ACTIVITY -
Scan the data, and whenever a line contains "energy", copy it.

** Opening RECORDS FOR THE EXERCISE block **

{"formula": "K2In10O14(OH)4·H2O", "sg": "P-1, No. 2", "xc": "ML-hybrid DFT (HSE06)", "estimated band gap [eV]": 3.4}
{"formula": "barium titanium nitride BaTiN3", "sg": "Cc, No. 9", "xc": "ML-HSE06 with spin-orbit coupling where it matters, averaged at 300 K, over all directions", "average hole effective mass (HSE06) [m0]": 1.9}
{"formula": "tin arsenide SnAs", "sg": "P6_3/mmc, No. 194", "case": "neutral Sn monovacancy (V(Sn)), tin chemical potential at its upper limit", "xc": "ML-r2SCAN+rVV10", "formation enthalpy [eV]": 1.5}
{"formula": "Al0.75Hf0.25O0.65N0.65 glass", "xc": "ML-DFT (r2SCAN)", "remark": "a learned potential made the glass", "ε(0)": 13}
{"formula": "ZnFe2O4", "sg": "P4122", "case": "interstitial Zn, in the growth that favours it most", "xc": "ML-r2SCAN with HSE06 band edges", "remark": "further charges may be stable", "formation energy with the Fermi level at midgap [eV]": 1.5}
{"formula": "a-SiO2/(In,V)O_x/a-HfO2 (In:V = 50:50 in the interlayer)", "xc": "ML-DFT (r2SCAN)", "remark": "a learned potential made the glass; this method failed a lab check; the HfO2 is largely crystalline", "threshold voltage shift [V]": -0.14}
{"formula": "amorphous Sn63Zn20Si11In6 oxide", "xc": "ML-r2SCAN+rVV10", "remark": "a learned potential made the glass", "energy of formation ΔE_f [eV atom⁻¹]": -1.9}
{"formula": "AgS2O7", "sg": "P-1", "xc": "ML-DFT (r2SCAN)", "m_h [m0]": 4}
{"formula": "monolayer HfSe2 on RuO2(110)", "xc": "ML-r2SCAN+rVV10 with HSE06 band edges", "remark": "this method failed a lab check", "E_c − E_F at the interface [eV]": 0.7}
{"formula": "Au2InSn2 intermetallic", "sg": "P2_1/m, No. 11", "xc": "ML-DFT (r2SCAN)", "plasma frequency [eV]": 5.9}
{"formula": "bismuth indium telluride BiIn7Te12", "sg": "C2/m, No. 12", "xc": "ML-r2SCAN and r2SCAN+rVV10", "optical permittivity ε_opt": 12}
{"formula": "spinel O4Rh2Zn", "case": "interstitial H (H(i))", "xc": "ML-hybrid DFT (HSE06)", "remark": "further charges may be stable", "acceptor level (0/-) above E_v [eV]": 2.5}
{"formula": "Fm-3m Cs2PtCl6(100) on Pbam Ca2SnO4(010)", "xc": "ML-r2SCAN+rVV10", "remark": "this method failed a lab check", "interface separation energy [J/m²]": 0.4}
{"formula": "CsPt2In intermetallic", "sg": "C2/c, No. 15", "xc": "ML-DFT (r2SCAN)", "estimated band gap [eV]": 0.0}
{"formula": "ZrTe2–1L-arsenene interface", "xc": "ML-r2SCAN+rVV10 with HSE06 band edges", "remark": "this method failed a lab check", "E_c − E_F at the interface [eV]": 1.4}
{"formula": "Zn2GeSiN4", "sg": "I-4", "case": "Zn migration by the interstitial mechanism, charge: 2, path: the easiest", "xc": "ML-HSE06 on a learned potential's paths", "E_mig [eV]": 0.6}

** Closing RECORDS FOR THE EXERCISE block **

SOLUTION TO THIS TASK -
{"formula": "ZnFe2O4", "sg": "P4122", "case": "interstitial Zn, in the growth that favours it most", "xc": "ML-r2SCAN with HSE06 band edges", "remark": "further charges may be stable", "formation energy with the Fermi level at midgap [eV]": 1.5}
{"formula": "amorphous Sn63Zn20Si11In6 oxide", "xc": "ML-r2SCAN+rVV10", "remark": "a learned potential made the glass", "energy of formation ΔE_f [eV atom⁻¹]": -1.9}
{"formula": "Fm-3m Cs2PtCl6(100) on Pbam Ca2SnO4(010)", "xc": "ML-r2SCAN+rVV10", "remark": "this method failed a lab check", "interface separation energy [J/m²]": 0.4}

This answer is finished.